#### [Task directions]
Copy out each line of the listing below that contains the word "structures".

#### [Exercise inputs]
Relaxed structures from a DFT study of Si substituting for Co at the coincidence interface of Si-terminated CoSi2(111) with Ti(0001)

They can include metastable forms and reference structures, such as a clean host or a free molecule. Learned potentials proposed many of the starting structures, and made any amorphous part.

A periodic cell (Co34Si71Ti48), relaxed in r2SCAN with the first 33 atoms held:
153
Lattice="9.3964 3.255 0 -7.5171 6.51 0 0 0 24.5495" pbc="T T T"
Ti -2.582 3.976 19.993
Ti -0.262 5.551 19.993
Ti -2.786 6.772 19.993
Ti 3.938 2.813 20.149
Ti 2.344 4.962 20.149
Ti 5.002 5.268 20.149
Ti 0.181 2.94 20.342
Ti -5.064 4.898 20.342
Ti -0.746 8.461 20.342
Ti 1.876 1.006 20.948
Ti 7.598 4.386 20.948
Ti 1.81 7.652 20.948
Si 1.96 3.298 22.224
Si 5.571 3.313 22.224
Si 3.753 6.433 22.224
Si 0.003 0.008 22.316
Si -1.723 3.297 22.284
Si -3.803 6.368 22.284
Si -0.104 6.634 22.284
Co 3.776 2.086 22.809
Co -1.877 5.433 22.825
Co 1.795 5.466 22.809
Co 5.712 5.491 22.809
Co 0.103 2.148 22.915
Co -5.711 5.361 22.915
Co -0.022 8.79 22.915
Si -3.765 4.341 23.73
Si 0.013 4.343 23.73
Si 3.761 4.348 23.66
Si -1.878 7.614 23.73
Si 1.922 1.044 23.759
Si 7.541 4.407 23.759
Si 1.82 7.592 23.759
Si 3.763 2.159 0.637
Si -1.879 5.426 0.639
Si 1.868 5.427 0.636
Si 5.645 5.435 0.638
Si 0.024 2.174 0.684
Si -5.647 5.402 0.685
Si -0.015 8.699 0.684
Co 1.899 1.075 1.448
Co -3.753 4.336 1.435
Co -0.002 4.346 1.435
Co 3.758 4.338 1.367
Co 7.513 4.36 1.449
Co -1.886 7.59 1.436
Co 1.861 7.58 1.45
Si -1.878 3.265 2.211
Si 1.884 3.255 2.194
Si 5.629 3.256 2.195
Si -3.75 6.497 2.212
Si -0.016 6.503 2.211
Si 3.756 6.498 2.194
Si 1.877 9.761 2.211
Si 1.879 1.069 3.741
Si -3.762 4.323 3.735
Si -0.001 4.331 3.733
Si 3.753 4.331 3.698
Si 7.519 4.333 3.743
Si -1.892 7.588 3.736
Si 1.866 7.583 3.744
Co -1.874 3.245 4.505
Co 1.879 3.24 4.487
Co 5.631 3.253 4.491
Co -3.767 6.487 4.507
Co -0.018 6.5 4.506
Co 3.748 6.492 4.489
Co 1.879 9.749 4.508
Si 3.756 2.155 5.248
Si 1.865 5.407 5.249
Si 0.002 2.151 5.265
Si -5.646 5.403 5.276
Si -1.887 5.409 5.281
Si 5.633 5.415 5.258
Si -0.009 8.671 5.26
Si -1.862 3.232 6.784
Si 1.87 3.226 6.781
Si 5.634 3.246 6.785
Si -3.76 6.491 6.786
Si -0.03 6.49 6.791
Si 3.725 6.481 6.774
Si 1.877 9.733 6.799
Co -0.005 2.138 7.574
Co 3.759 2.131 7.552
Co -5.63 5.393 7.595
Co -1.894 5.394 7.608
Co 1.833 5.398 7.555
Co 5.641 5.436 7.569
Co -0.015 8.654 7.56
Si 3.74 4.319 8.23
Si -3.766 4.326 8.272
Si 7.51 4.308 8.343
Si 1.858 7.562 8.337
Si 1.872 1.082 8.355
Si -0.019 4.277 8.372
Si -1.88 7.582 8.363
Si -0.031 2.11 9.843
Si 3.76 2.141 9.793
Si 1.816 5.374 9.801
Si 5.635 5.367 9.814
Si -5.765 5.499 9.803
Si -1.788 5.461 9.826
Si 0.013 8.647 9.801
Co 3.728 4.336 10.487
Co 1.849 1.086 10.721
Co 7.467 4.266 10.689
Co -1.793 7.539 10.75
Co 1.902 7.584 10.69
Co -0.117 4.211 10.767
Si -3.798 4.465 10.873
Si 1.916 3.276 11.334
Si 5.481 3.264 11.338
Si 0.159 6.314 11.392
Si 1.832 9.745 11.423
Si -2.013 3.076 11.532
Si 3.612 6.312 11.452
Si -3.703 7.171 11.771
Ti -5.433 5.479 12.47
Ti -0.139 8.465 12.483
Ti -1.979 5.447 12.59
Ti -0.077 2.189 12.717
Ti 3.702 4.379 13.237
Ti 6.766 4.407 13.325
Ti 0.873 4.657 13.376
Ti 2.071 7.022 13.394
Ti 2.316 1.738 13.477
Ti 5.427 6.677 13.466
Ti 4.97 1.993 13.617
Ti 1.838 9.511 14.186
Ti -1.798 3.97 15.149
Ti -0.365 6.384 15.141
Ti -3.198 6.345 15.193
Ti -5.253 4.689 15.382
Ti 6.657 2.429 15.496
Ti 0.625 3.055 15.476
Ti 3.263 2.986 15.63
Ti 5.252 4.773 15.595
Ti 2.59 5.728 15.58
Ti -1.407 1.315 15.867
Ti 1.677 0.756 15.992
Ti 1.735 8.505 16.461
Ti -3.65 3.429 17.409
Ti 0.931 4.882 17.507
Ti -2.738 8.146 17.468
Ti -1.797 5.472 17.611
Ti 3.703 4.341 17.918
Ti -4.606 6.059 17.934
Ti -1.036 2.744 17.994
Ti 0.118 7.485 18.02
Ti 6.595 3.793 18.171
Ti 2.974 6.962 18.173
Ti 1.932 2.189 18.268
Ti 0.003 0.042 18.989

A periodic cell (Co34Si71Ti48), relaxed in r2SCAN with the first 33 atoms held:
153
Lattice="9.3964 3.255 0 -7.5171 6.51 0 0 0 24.5495" pbc="T T T"
Ti -2.582 3.976 19.993
Ti -0.262 5.551 19.993
Ti -2.786 6.772 19.993
Ti 3.938 2.813 20.149
Ti 2.344 4.962 20.149
Ti 5.002 5.268 20.149
Ti 0.181 2.94 20.342
Ti -5.064 4.898 20.342
Ti -0.746 8.461 20.342
Ti 1.876 1.006 20.948
Ti 7.598 4.386 20.948
Ti 1.81 7.652 20.948
Si 1.96 3.298 22.224
Si 5.571 3.313 22.224
Si 3.753 6.433 22.224
Si 0.003 0.008 22.316
Si -1.723 3.297 22.284
Si -3.803 6.368 22.284
Si -0.104 6.634 22.284
Co 3.776 2.086 22.809
Co -1.877 5.433 22.825
Co 1.795 5.466 22.809
Co 5.712 5.491 22.809
Co 0.103 2.148 22.915
Co -5.711 5.361 22.915
Co -0.022 8.79 22.915
Si -3.765 4.341 23.73
Si 0.013 4.343 23.73
Si 3.761 4.348 23.66
Si -1.878 7.614 23.73
Si 1.922 1.044 23.759
Si 7.541 4.407 23.759
Si 1.82 7.592 23.759
Si 3.762 2.176 0.633
Si -1.88 5.44 0.636
Si 1.865 5.442 0.634
Si 5.643 5.451 0.636
Si 0.022 2.19 0.683
Si -5.648 5.418 0.68
Si -0.015 8.715 0.682
Co 1.898 1.095 1.443
Co -3.755 4.354 1.434
Co -0.005 4.363 1.433
Co 3.754 4.357 1.363
Co 7.511 4.379 1.446
Co -1.886 7.609 1.432
Co 1.86 7.597 1.445
Si -0.003 0.018 2.197
Si -1.881 3.287 2.211
Si 1.881 3.276 2.192
Si 5.625 3.279 2.187
Si -3.752 6.518 2.201
Si -0.016 6.524 2.203
Si 3.754 6.519 2.189
Si 1.876 1.111 3.732
Si -3.764 4.365 3.732
Si -0.008 4.374 3.73
Si 3.743 4.366 3.692
Si 7.51 4.379 3.738
Si -1.892 7.633 3.728
Si 1.87 7.625 3.735
Co -0.006 0.034 4.486
Co -1.882 3.289 4.508
Co 1.868 3.279 4.486
Co 5.621 3.298 4.479
Co -3.765 6.537 4.492
Co -0.015 6.548 4.493
Co 3.749 6.528 4.484
Si 3.748 2.2 5.244
Si -5.645 5.448 5.238
Si 1.863 5.449 5.235
Si -0.014 8.72 5.237
Si -0.008 2.199 5.267
Si -1.888 5.462 5.263
Si 5.628 5.461 5.263
Si 0.006 0.03 6.767
Si -1.886 3.329 6.786
Si 1.854 3.276 6.778
Si 5.605 3.311 6.764
Si -3.766 6.547 6.779
Si 3.737 6.541 6.778
Si -0.026 6.564 6.777
Co 1.827 5.445 7.531
Co -5.639 5.459 7.535
Co -0.023 8.746 7.531
Co -0.032 2.195 7.586
Co 3.749 2.202 7.551
Co -1.891 5.489 7.576
Co 5.643 5.496 7.584
Si 3.733 4.393 8.238
Si 7.491 4.377 8.248
Si 1.874 1.105 8.33
Si 1.879 7.625 8.274
Si -3.762 4.423 8.369
Si -0.049 4.372 8.366
Si -1.89 7.649 8.353
Si 0.024 8.622 9.732
Si 0.058 2.212 9.799
Si 3.749 2.235 9.795
Si 1.798 5.447 9.789
Si -5.652 5.466 9.794
Si -1.888 5.506 9.841
Si 5.565 5.577 9.841
Co 3.706 4.443 10.5
Co 1.851 7.609 10.569
Co 1.85 1.121 10.686
Co -3.764 4.505 10.749
Co -1.792 7.683 10.734
Co -0.151 4.282 10.757
Si 7.483 4.329 10.82
Si 1.89 3.358 11.29
Si 3.746 6.598 11.321
Si -3.708 6.773 11.289
Si 0.142 6.418 11.378
Si 5.298 3.306 11.514
Si -2.142 3.382 11.675
Si -7.021 6.181 11.775
Ti -0.193 2.143 12.444
Ti -0.049 8.735 12.357
Ti -1.87 5.679 12.743
Ti 3.636 4.421 13.208
Ti -4.828 5.617 13.185
Ti 2.224 1.7 13.274
Ti 2.098 7.1 13.268
Ti 6.704 4.528 13.418
Ti 0.855 4.632 13.351
Ti 4.83 1.767 13.537
Ti 5.275 6.639 13.473
Ti 1.921 9.621 14.188
Ti -1.842 3.909 15.097
Ti -0.328 6.333 15.167
Ti 6.643 2.408 15.388
Ti 0.576 2.889 15.355
Ti -3.104 6.287 15.384
Ti 2.528 5.702 15.516
Ti 3.222 2.985 15.552
Ti -5.209 4.545 15.678
Ti 5.222 4.753 15.655
Ti 1.887 0.683 15.912
Ti -1.432 1.257 15.92
Ti 1.726 8.523 16.448
Ti 0.885 4.784 17.443
Ti 4.754 1.689 17.482
Ti -3.658 3.346 17.526
Ti -1.817 5.371 17.688
Ti 3.668 4.346 17.891
Ti -1.07 2.696 18.038
Ti 0.039 7.439 17.953
Ti -4.646 6.045 18.058
Ti 1.918 2.176 18.223
Ti 6.57 3.752 18.17
Ti 2.891 6.967 18.187
Ti -0.018 0.046 18.997

A periodic cell (Co35Si70Ti48), relaxed in r2SCAN with the first 33 atoms held:
153
Lattice="9.3964 3.255 0 -7.5171 6.51 0 0 0 24.5495" pbc="T T T"
Ti -2.582 3.976 19.993
Ti -0.262 5.551 19.993
Ti -2.786 6.772 19.993
Ti 3.938 2.813 20.149
Ti 2.344 4.962 20.149
Ti 5.002 5.268 20.149
Ti 0.181 2.94 20.342
Ti -5.064 4.898 20.342
Ti -0.746 8.461 20.342
Ti 1.876 1.006 20.948
Ti 7.598 4.386 20.948
Ti 1.81 7.652 20.948
Si 1.96 3.298 22.224
Si 5.571 3.313 22.224
Si 3.753 6.433 22.224
Si 0.003 0.008 22.316
Si -1.723 3.297 22.284
Si -3.803 6.368 22.284
Si -0.104 6.634 22.284
Co 3.776 2.086 22.809
Co -1.877 5.433 22.825
Co 1.795 5.466 22.809
Co 5.712 5.491 22.809
Co 0.103 2.148 22.915
Co -5.711 5.361 22.915
Co -0.022 8.79 22.915
Si -3.765 4.341 23.73
Si 0.013 4.343 23.73
Si 3.761 4.348 23.66
Si -1.878 7.614 23.73
Si 1.922 1.044 23.759
Si 7.541 4.407 23.759
Si 1.82 7.592 23.759
Si 3.765 2.166 0.639
Si -1.878 5.432 0.641
Si 1.869 5.433 0.64
Si 5.647 5.442 0.641
Si 0.025 2.181 0.687
Si -5.644 5.41 0.687
Si -0.013 8.705 0.687
Co -3.751 4.344 1.442
Co 3.76 4.346 1.373
Co 0 4.353 1.441
Co -1.883 7.598 1.441
Co 1.902 1.084 1.452
Co 7.515 4.367 1.454
Co 1.864 7.586 1.454
Si 0.002 0.005 2.215
Si -1.876 3.273 2.222
Si 1.887 3.264 2.204
Si 5.631 3.266 2.205
Si -3.748 6.506 2.22
Si -0.012 6.512 2.219
Si 3.759 6.507 2.205
Si 1.882 1.088 3.749
Si -3.759 4.341 3.746
Si 0.002 4.349 3.745
Si 3.757 4.347 3.709
Si -1.885 7.605 3.745
Si 7.519 4.351 3.751
Si 1.873 7.601 3.751
Co 0.001 0.005 4.511
Co -1.875 3.26 4.521
Co 1.883 3.259 4.503
Co 5.634 3.268 4.505
Co -3.761 6.508 4.517
Co -0.007 6.519 4.515
Co 3.753 6.51 4.505
Si 0.003 2.172 5.278
Si 3.76 2.172 5.271
Si -5.641 5.424 5.279
Si -1.882 5.428 5.285
Si 1.874 5.425 5.272
Si 5.635 5.433 5.278
Si -0.003 8.689 5.273
Si 0.001 0.003 6.808
Si -1.878 3.265 6.816
Si 1.877 3.252 6.805
Si 5.636 3.27 6.806
Si -3.757 6.506 6.811
Si -0.015 6.516 6.809
Si 3.745 6.513 6.805
Co -0.004 2.17 7.582
Co 3.765 2.159 7.577
Co -5.636 5.425 7.583
Co -1.882 5.428 7.595
Co 1.848 5.424 7.579
Co 5.638 5.452 7.59
Co -0.003 8.685 7.573
Si 3.751 4.345 8.277
Si 1.871 1.09 8.368
Si -0.024 4.323 8.393
Si 7.508 4.344 8.368
Si -3.762 4.366 8.401
Si -1.866 7.592 8.378
Si 1.882 7.597 8.362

#### [Written response]
Relaxed structures from a DFT study of Si substituting for Co at the coincidence interface of Si-terminated CoSi2(111) with Ti(0001)
They can include metastable forms and reference structures, such as a clean host or a free molecule. Learned potentials proposed many of the starting structures, and made any amorphous part.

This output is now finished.